Instructions for the task.
Set down exactly the lines in the records below that run from the line with "Sn 13.585 -3.4 -8.048" to the line with "O 12.252 -10.13 -3.216", inclusive, and nothing more.

Material for this task.
>>>

O 10.179 -4.708 -1.628
Sn 6.793 -3.394 -1.623
Sn 13.585 -3.359 -1.617
O 3.388 -2.07 -1.629
O 10.2 -2.07 -1.628
O 6.791 -1.33 -1.62
Sn 3.334 0 -1.591
Sn 10.255 0 -1.59
O 6.793 1.329 -1.622
Zr 10.21 -10.157 -0.002
O 12.273 -10.051 -0.002
Zr 6.793 -6.759 -0.002
O 8.896 -6.758 -0.002
O 11.492 -6.756 -0.002
O 12.274 -3.472 -0.002
O 5.487 -3.383 -0.002
O 8.099 -3.382 -0.002
Zr 10.209 -3.372 -0.002
O 4.718 0.002 -0.001
Zr 6.793 0.001 -0.002
O 8.868 0 -0.002
O 10.18 -8.811 1.621
Sn 10.192 -6.76 1.626
O 6.794 -5.442 1.629
O 10.179 -4.709 1.625
Sn 6.793 -3.394 1.619
O 3.388 -2.07 1.626
O 10.201 -2.071 1.625
O 8.875 -6.762 3.202
Sn 3.397 -3.377 3.216
Sn 10.189 -3.377 3.216
Sn 6.793 -6.759 3.332
O 6.79 -5.358 4.727

One Sn vacancy (O64Sn23Zr8, charge -4), loosely relaxed in r2SCAN:
95
Lattice="6.7923 -6.7591 -6.4351 6.7923 6.7591 -6.4351 6.7923 -6.7591 6.4351" pbc="T T T"
O 13.585 -1.466 -11.421
Sn 10.2 -3.373 -9.652
Sn 16.97 -3.372 -9.651
O 11.446 0 -9.652
O 10.176 -4.708 -8.064
O 16.992 -4.708 -8.063
O 10.197 -2.077 -8.057
Sn 10.241 -0.001 -8.087
O 10.194 2.076 -8.059
Sn 13.585 -3.4 -8.048
O 13.581 -1.466 -7.882
O 8.114 -3.279 -6.461
O 8.889 -0.001 -6.458
O 8.114 3.276 -6.461
O 11.489 -6.758 -6.41
Zr 13.586 -6.757 -6.399
O 15.681 -6.759 -6.411
O 12.265 -3.485 -6.407
O 14.906 -3.481 -6.407
Zr 10.189 -3.381 -6.434
O 11.47 0.005 -6.423
Zr 6.793 -6.758 -6.227
O 6.793 -5.294 -4.982
O 13.585 -8.096 -4.807
Sn 10.139 -6.76 -4.779
Sn 17.032 -6.759 -4.781
O 13.587 -5.423 -4.805
O 10.182 -4.683 -4.809
O 16.987 -4.683 -4.809
Sn 6.793 -3.36 -4.819
Sn 13.585 -3.348 -4.821
O 10.203 -2.052 -4.806
O 6.793 -1.303 -4.815
O 13.585 -1.315 -4.804
Sn 10.196 0 -4.829
O 6.795 1.302 -4.813
O 10.2 2.051 -4.804
Sn 6.793 3.359 -4.819
O 12.252 -10.13 -3.216
O 14.919 -10.129 -3.216
O 8.932 -6.761 -3.216
O 11.568 -6.76 -3.216
Sn 13.586 -6.76 -3.216
O 15.605 -6.761 -3.216
Sn 3.408 -3.385 -3.216
Sn 10.179 -3.386 -3.216
O 12.252 -3.389 -3.216
O 14.919 -3.387 -3.216
O 5.457 -3.276 -3.216
O 8.13 -3.275 -3.216
O 4.725 -0.001 -3.216
Sn 6.793 -0.002 -3.216
O 8.861 -0.002 -3.217
O 11.496 0.001 -3.217
O 5.457 3.276 -3.217
O 8.129 3.279 -3.216
Sn 10.139 -6.759 -1.653
Sn 13.585 -10.171 -1.612
O 10.185 -8.835 -1.622
O 13.585 -8.096 -1.626
O 13.586 -5.423 -1.628
O 10.183 -4.683 -1.623
Sn 6.793 -3.36 -1.613
Sn 13.585 -3.348 -1.612
O 3.385 -2.052 -1.626
O 10.202 -2.051 -1.627
O 6.792 -1.303 -1.617
O 13.584 -1.315 -1.629
Sn 3.39 -0.001 -1.604
Sn 10.196 0 -1.604
O 6.794 1.303 -1.62
O 6.794 -5.294 -1.451
Zr 6.794 -6.759 -0.206
Zr 10.189 -10.14 0.001
O 12.265 -10.039 -0.025
O 8.909 -6.759 0.012
O 11.489 -6.758 -0.022
Zr 13.586 -6.758 -0.034
O 12.265 -3.484 -0.025
Zr 3.397 -3.382 0.001
Zr 10.19 -3.38 0.001
O 5.472 -3.28 0.028
O 8.114 -3.279 0.028
O 2.117 0 -0.01
O 11.47 0.002 -0.01
O 10.178 -8.811 1.629
Sn 10.182 -6.76 1.607
O 6.795 -5.444 1.631
O 10.177 -4.708 1.63
Sn 6.793 -3.411 1.615
O 3.393 -2.076 1.624
O 10.196 -2.076 1.625
Sn 6.793 -6.76 3.219
O 8.882 -6.76 3.219
O 6.793 -5.444 4.806

One Sn vacancy (O64Sn23Zr8, charge -3, atomic moments summing to 0.8 μB), loosely relaxed in r2SCAN:
95
Lattice="6.7923 -6.7591 -6.4351 6.7923 6.7591 -6.4351 6.7923 -6.7591 6.4351" pbc="T T T"
O 13.585 -1.462 -11.419
O 11.472 0 -9.652
O 10.177 -4.707 -8.061
O 16.992 -4.707 -8.06
O 10.208 -2.069 -8.065
Sn 10.222 -0.001 -8.07
O 10.206 2.068 -8.066
Sn 13.585 -3.408 -8.049
O 13.583 -1.461 -7.885
O 8.113 -3.287 -6.458
O 8.113 3.286 -6.459
O 11.492 -6.758 -6.419
Zr 13.585 -6.758 -6.401
O 15.679 -6.759 -6.419
O 12.266 -3.475 -6.409
O 14.905 -3.472 -6.41
Zr 10.189 -3.381 -6.434
O 8.887 -0.001 -6.449
O 11.47 0.003 -6.425
Zr 6.793 -6.758 -6.251
O 6.794 -5.299 -4.981
O 13.585 -8.093 -4.803
Sn 10.158 -6.759 -4.799
Sn 17.012 -6.759 -4.799
O 13.587 -5.425 -4.802
O 10.17 -4.691 -4.801
O 16.999 -4.691 -4.802
Sn 6.793 -3.351 -4.819
Sn 13.585 -3.35 -4.819
O 10.202 -2.053 -4.809
O 6.793 -1.302 -4.814
O 13.585 -1.315 -4.805
Sn 10.197 0 -4.824
O 6.794 1.301 -4.813
O 10.2 2.053 -4.807
Sn 6.794 3.35 -4.818
O 12.251 -10.13 -3.216
O 14.92 -10.129 -3.216
O 8.904 -6.761 -3.215
O 11.549 -6.759 -3.216
Sn 13.585 -6.76 -3.216
O 15.621 -6.761 -3.216
Sn 3.406 -3.376 -3.217
Sn 10.18 -3.375 -3.217
O 12.251 -3.389 -3.216
O 14.92 -3.387 -3.216
O 5.459 -3.289 -3.216
O 8.128 -3.287 -3.216
O 4.725 -0.001 -3.216
Sn 6.793 -0.002 -3.216
O 8.861 -0.002 -3.217
O 11.499 0 -3.217
O 5.459 3.288 -3.217
O 8.128 3.29 -3.216
Sn 3.406 3.377 -3.217
Sn 10.18 3.376 -3.216
Sn 13.586 -10.169 -1.614
O 10.172 -8.828 -1.63
O 13.584 -8.093 -1.63
Sn 10.159 -6.76 -1.633
O 13.586 -5.425 -1.631
O 10.171 -4.691 -1.631
Sn 6.793 -3.351 -1.614
Sn 13.586 -3.35 -1.614
O 3.386 -2.053 -1.624
O 10.201 -2.053 -1.624
O 6.792 -1.302 -1.618
O 13.585 -1.315 -1.628
Sn 3.39 -0.001 -1.609
Sn 10.196 0 -1.61
O 6.794 1.302 -1.62
O 6.795 -5.299 -1.452
Zr 6.793 -6.759 -0.182
Zr 10.189 -10.14 0.001
O 12.266 -10.047 -0.023
O 8.909 -6.759 0.01
O 11.492 -6.758 -0.013
Zr 13.586 -6.759 -0.032
O 12.266 -3.474 -0.023
Zr 3.397 -3.381 0.001
Zr 10.189 -3.381 0.001
O 5.474 -3.289 0.026
O 8.113 -3.287 0.026
O 2.117 0 -0.008
O 11.469 0.001 -0.008
O 10.179 -8.812 1.626
Sn 10.182 -6.76 1.612
O 6.794 -5.444 1.631
O 10.178 -4.707 1.627
Sn 6.793 -3.41 1.616
O 3.38 -2.068 1.633
O 10.208 -2.068 1.632
Sn 6.793 -6.76 3.218
O 8.88 -6.761 3.219
O 6.794 -5.444 4.807

One interstitial Zr atom (O64Sn24Zr9, charge +4), loosely relaxed in r2SCAN:
97
Lattice="6.7923 -6.7591 -6.4351 6.7923 6.7591 -6.4351 6.7923 -6.7591 6.4351" pbc="T T T"
O 13.577 -1.316 -11.303
O 14.913 -3.287 -9.655
O 11.551 -0.12 -9.675
O 12.225 -3.263 -9.607
Sn 13.609 -0.077 -9.628
O 10.18 -4.767 -8.241
O 17.023 -4.709 -8.109
Sn 13.622 -3.363 -8.064
Sn 10.316 0.105 -8.118
O 10.219 2.1 -8.128
O 13.592 -1.318 -7.992
O 10.005 -2.096 -7.853
Zr 6.822 -6.684 -6.43
O 8.929 -6.66 -6.431
O 15.689 -6.681 -6.43
O 18.304 -6.714 -6.429
Zr 13.629 -6.633 -6.431
O 11.445 -6.325 -6.43
Zr 10.464 -4.013 -6.432
O 8.12 -3.669 -6.433
O 14.886 -3.468 -6.43
Zr 16.95 -3.473 -6.43
O 12.317 -3.393 -6.43
Zr 8.49 -1.689 -6.43
O 11.465 0.055 -6.429
O 8.862 0.29 -6.433
O 8.051 3.279 -6.431
Zr 10.159 3.303 -6.429
O 10.002 -2.094 -5.005
O 6.978 -1.285 -5.006
O 13.56 -8.065 -4.867
O 13.595 -1.317 -4.867
Sn 10.21 -6.822 -4.776
Sn 17.001 -6.774 -4.832
O 13.606 -5.421 -4.752
O 17.023 -4.71 -4.751
Sn 13.622 -3.361 -4.796
Sn 6.771 3.441 -4.776
O 6.765 -5.481 -4.732
Sn 6.664 -3.487 -4.741
Sn 10.316 0.106 -4.74
O 10.216 2.1 -4.732
O 10.179 -4.765 -4.621
O 6.803 1.385 -4.621
O 12.223 -3.261 -3.254
O 4.758 -0.118 -3.253
Sn 10.164 -10.063 -3.194
O 14.865 -10.055 -3.196
Sn 16.943 -10.069 -3.23
O 12.222 -10.019 -3.241
O 8.861 -6.852 -3.22
O 11.549 -6.876 -3.173
Sn 13.622 -6.83 -3.23
O 15.701 -6.844 -3.196
O 5.43 -3.261 -3.184
O 8.071 -3.295 -3.229
Sn 10.15 -3.308 -3.195
O 14.912 -3.289 -3.204
Sn 6.831 -0.071 -3.195
O 8.91 -0.086 -3.228
O 11.551 -0.119 -3.184
Sn 13.609 -0.076 -3.232
O 13.591 -5.373 -1.806
Sn 13.457 -10.244 -1.684
O 6.749 -5.429 -1.674
O 10.167 -4.717 -1.674
O 6.814 1.337 -1.673
O 10.179 -8.821 -1.558
Sn 10.151 -6.777 -1.63
Sn 6.771 -3.366 -1.592
Sn 13.561 -3.316 -1.649
O 3.405 -2.065 -1.558
O 10.214 -2.073 -1.558
O 6.765 -1.307 -1.558
O 13.575 -1.315 -1.558
Sn 3.42 -0.064 -1.649
Sn 10.21 -0.014 -1.592
O 13.769 -8.043 -1.418
O 12.309 -10.194 0.005
Zr 6.823 -6.666 0.006
O 8.888 -6.671 0.005
O 11.456 -6.746 0.005
Zr 13.309 -6.125 0.005
O 12.328 -3.814 0.005
O 8.084 -3.458 0.005
Zr 10.144 -3.506 0.005
O 5.469 -3.425 0.006
O 10.18 -8.822 1.568
Sn 10.151 -6.778 1.64
Sn 6.772 -3.365 1.603
O 3.405 -2.064 1.567
O 10.215 -2.074 1.569
O 6.751 -5.429 1.684
O 10.167 -4.719 1.683
Sn 10.164 -10.063 3.204
O 8.861 -6.852 3.231
O 6.763 -5.48 4.742

One interstitial Sn atom (O64Sn25Zr8, charge +4), loosely relaxed in r2SCAN:
97
Lattice="6.7923 -6.7591 -6.4351 6.7923 6.7591 -6.4351 6.7923 -6.7591 6.4351" pbc="T T T"
O 13.582 -1.32 -11.301
O 14.908 -3.294 -9.659
O 11.554 -0.116 -9.678
O 12.22 -3.261 -9.606
Sn 13.613 -0.071 -9.633
O 10.183 -4.757 -8.237
O 17.015 -4.711 -8.111
Sn 13.623 -3.358 -8.064
Sn 10.325 0.091 -8.112
O 10.206 2.09 -8.117
O 13.595 -1.314 -7.996
O 10.016 -2.075 -7.83
Zr 6.816 -6.693 -6.429
O 15.689 -6.677 -6.428
O 18.302 -6.714 -6.429
O 8.929 -6.636 -6.43
Zr 13.627 -6.626 -6.429
O 11.45 -6.33 -6.431
Zr 10.46 -3.985 -6.433
O 8.11 -3.622 -6.427
O 14.883 -3.466 -6.429
Zr 16.945 -3.478 -6.429
O 12.321 -3.4 -6.43
Sn 8.492 -1.691 -6.424
O 11.48 0.076 -6.428
O 8.873 0.241 -6.429
O 8.052 3.257 -6.429
Zr 10.165 3.311 -6.429
O 10.015 -2.065 -5.019
O 6.966 -1.312 -5.022
O 13.562 -8.064 -4.867
O 13.594 -1.312 -4.862
Sn 10.214 -6.815 -4.78
Sn 16.998 -6.776 -4.83
Sn 13.622 -3.357 -4.794
Sn 6.767 3.435 -4.78
O 6.773 -5.473 -4.74
O 13.609 -5.419 -4.747
O 17.014 -4.713 -4.746
Sn 6.656 -3.475 -4.744
Sn 10.325 0.094 -4.742
O 10.207 2.092 -4.74
O 10.185 -4.753 -4.627
O 6.796 1.373 -4.628
O 12.219 -3.26 -3.253
O 4.762 -0.121 -3.253
Sn 10.161 -10.069 -3.197
Sn 16.935 -10.067 -3.233
O 12.219 -10.024 -3.244
O 14.863 -10.044 -3.189
O 11.553 -6.878 -3.171
O 15.703 -6.855 -3.189
O 8.865 -6.846 -3.224
Sn 13.63 -6.831 -3.23
O 5.426 -3.267 -3.178
O 8.07 -3.291 -3.233
Sn 10.142 -3.306 -3.195
O 14.908 -3.292 -3.2
Sn 6.838 -0.074 -3.194
O 8.91 -0.087 -3.232
O 11.555 -0.111 -3.177
Sn 13.613 -0.068 -3.224
O 13.59 -5.384 -1.799
Sn 13.448 -10.23 -1.678
O 6.758 -5.428 -1.677
O 10.165 -4.719 -1.677
O 6.815 1.339 -1.677
O 10.177 -8.825 -1.561
Sn 10.15 -6.781 -1.629
Sn 6.775 -3.364 -1.593
Sn 13.559 -3.323 -1.645
O 3.399 -2.063 -1.556
O 10.209 -2.074 -1.557
O 6.77 -1.306 -1.556
O 13.581 -1.319 -1.557
Sn 3.422 -0.059 -1.646
Sn 10.206 -0.015 -1.592
O 13.759 -8.067 -1.395
O 12.293 -10.214 0.007
Zr 6.827 -6.661 0.007
O 8.89 -6.674 0.006
O 11.452 -6.739 0.005
Zr 13.314 -6.16 0.003
O 12.322 -3.806 0.005
O 8.084 -3.461 0.006
Zr 10.146 -3.512 0.005
O 5.472 -3.426 0.007
O 10.18 -8.827 1.573
Sn 10.151 -6.783 1.641
Sn 6.775 -3.363 1.605
O 3.401 -2.061 1.569
O 10.212 -2.074 1.567
O 6.761 -5.426 1.689
O 10.164 -4.721 1.686
Sn 10.16 -10.071 3.211
O 8.865 -6.849 3.235
O 6.776 -5.47 4.754

One interstitial Sn atom (O64Sn25Zr8, charge +2), loosely relaxed in r2SCAN:
97
Lattice="6.7923 -6.7591 -6.4351 6.7923 6.7591 -6.4351 6.7923 -6.7591 6.4351" pbc="T T T"
O 13.592 -1.312 -11.324
O 14.908 -3.27 -9.65
O 11.561 -0.119 -9.686
O 12.225 -3.241 -9.609
Sn 13.614 -0.084 -9.631
O 10.182 -4.771 -8.25
O 17.006 -4.712 -8.118
Sn 13.611 -3.357 -8.062
Sn 10.323 0.082 -8.113
O 10.199 2.089 -8.138
O 13.592 -1.314 -7.977
O 10.031 -2.086 -7.837
O 15.685 -6.656 -6.428
O 18.308 -6.675 -6.428
Zr 6.817 -6.648 -6.429
O 8.928 -6.608 -6.43
Zr 13.624 -6.606 -6.429
O 11.449 -6.311 -6.431
Zr 10.436 -4.014 -6.432
O 8.115 -3.654 -6.428
O 14.877 -3.483 -6.429
Zr 16.945 -3.501 -6.429
O 12.304 -3.416 -6.429
Sn 8.493 -1.691 -6.423
O 11.493 0.106 -6.429
O 8.867 0.273 -6.43
O 8.052 3.228 -6.43
Zr 10.164 3.266 -6.429
O 10.031 -2.078 -5.012
O 6.952 -1.3 -5.014
O 13.543 -8.066 -4.902
O 13.592 -1.314 -4.881
Sn 10.212 -6.822 -4.78
Sn 17.002 -6.776 -4.833
Sn 13.61 -3.357 -4.797
Sn 6.769 3.442 -4.779
O 6.78 -5.47 -4.72
O 13.602 -5.418 -4.736
O 17.004 -4.712 -4.738
Sn 6.658 -3.462 -4.744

<<<

Answer space.
Sn 13.585 -3.4 -8.048
O 13.581 -1.466 -7.882
O 8.114 -3.279 -6.461
O 8.889 -0.001 -6.458
O 8.114 3.276 -6.461
O 11.489 -6.758 -6.41
Zr 13.586 -6.757 -6.399
O 15.681 -6.759 -6.411
O 12.265 -3.485 -6.407
O 14.906 -3.481 -6.407
Zr 10.189 -3.381 -6.434
O 11.47 0.005 -6.423
Zr 6.793 -6.758 -6.227
O 6.793 -5.294 -4.982
O 13.585 -8.096 -4.807
Sn 10.139 -6.76 -4.779
Sn 17.032 -6.759 -4.781
O 13.587 -5.423 -4.805
O 10.182 -4.683 -4.809
O 16.987 -4.683 -4.809
Sn 6.793 -3.36 -4.819
Sn 13.585 -3.348 -4.821
O 10.203 -2.052 -4.806
O 6.793 -1.303 -4.815
O 13.585 -1.315 -4.804
Sn 10.196 0 -4.829
O 6.795 1.302 -4.813
O 10.2 2.051 -4.804
Sn 6.793 3.359 -4.819
O 12.252 -10.13 -3.216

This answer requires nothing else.